## Task details:
Every line with the string "Fermi" in it belongs in your answer, so copy them all from the data.

━━━ Available records ━━━

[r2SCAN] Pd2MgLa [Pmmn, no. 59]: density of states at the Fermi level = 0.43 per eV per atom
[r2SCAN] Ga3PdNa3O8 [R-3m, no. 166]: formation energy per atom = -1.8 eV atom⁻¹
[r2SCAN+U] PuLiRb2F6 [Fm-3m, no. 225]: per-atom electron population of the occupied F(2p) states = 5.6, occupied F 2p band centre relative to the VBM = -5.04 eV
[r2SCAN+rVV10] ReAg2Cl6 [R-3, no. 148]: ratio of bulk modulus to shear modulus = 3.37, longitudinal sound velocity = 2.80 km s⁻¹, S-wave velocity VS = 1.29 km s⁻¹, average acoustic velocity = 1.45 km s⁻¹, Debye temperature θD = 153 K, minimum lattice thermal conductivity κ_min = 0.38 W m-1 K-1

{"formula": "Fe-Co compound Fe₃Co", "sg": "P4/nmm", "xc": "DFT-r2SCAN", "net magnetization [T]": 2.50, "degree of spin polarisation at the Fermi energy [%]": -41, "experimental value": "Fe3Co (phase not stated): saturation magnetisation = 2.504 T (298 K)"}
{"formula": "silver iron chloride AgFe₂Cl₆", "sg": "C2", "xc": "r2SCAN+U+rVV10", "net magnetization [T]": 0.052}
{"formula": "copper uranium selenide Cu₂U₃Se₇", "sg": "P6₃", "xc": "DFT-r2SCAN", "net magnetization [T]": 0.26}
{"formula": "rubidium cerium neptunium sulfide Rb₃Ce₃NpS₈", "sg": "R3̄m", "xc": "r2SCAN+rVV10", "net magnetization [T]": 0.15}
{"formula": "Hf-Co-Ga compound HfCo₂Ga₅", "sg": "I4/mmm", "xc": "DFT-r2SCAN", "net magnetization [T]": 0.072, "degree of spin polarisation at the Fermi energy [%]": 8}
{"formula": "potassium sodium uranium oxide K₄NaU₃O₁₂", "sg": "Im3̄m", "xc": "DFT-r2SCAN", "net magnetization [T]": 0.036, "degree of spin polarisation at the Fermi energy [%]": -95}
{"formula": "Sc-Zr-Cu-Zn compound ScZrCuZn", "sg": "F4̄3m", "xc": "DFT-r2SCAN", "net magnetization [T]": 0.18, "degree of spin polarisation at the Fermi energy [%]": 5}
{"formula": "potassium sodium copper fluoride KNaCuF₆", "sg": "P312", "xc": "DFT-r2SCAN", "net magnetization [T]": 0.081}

━━━

## Result of the task:
[r2SCAN] Pd2MgLa [Pmmn, no. 59]: density of states at the Fermi level = 0.43 per eV per atom
{"formula": "Fe-Co compound Fe₃Co", "sg": "P4/nmm", "xc": "DFT-r2SCAN", "net magnetization [T]": 2.50, "degree of spin polarisation at the Fermi energy [%]": -41, "experimental value": "Fe3Co (phase not stated): saturation magnetisation = 2.504 T (298 K)"}
{"formula": "Hf-Co-Ga compound HfCo₂Ga₅", "sg": "I4/mmm", "xc": "DFT-r2SCAN", "net magnetization [T]": 0.072, "degree of spin polarisation at the Fermi energy [%]": 8}
{"formula": "potassium sodium uranium oxide K₄NaU₃O₁₂", "sg": "Im3̄m", "xc": "DFT-r2SCAN", "net magnetization [T]": 0.036, "degree of spin polarisation at the Fermi energy [%]": -95}
{"formula": "Sc-Zr-Cu-Zn compound ScZrCuZn", "sg": "F4̄3m", "xc": "DFT-r2SCAN", "net magnetization [T]": 0.18, "degree of spin polarisation at the Fermi energy [%]": 5}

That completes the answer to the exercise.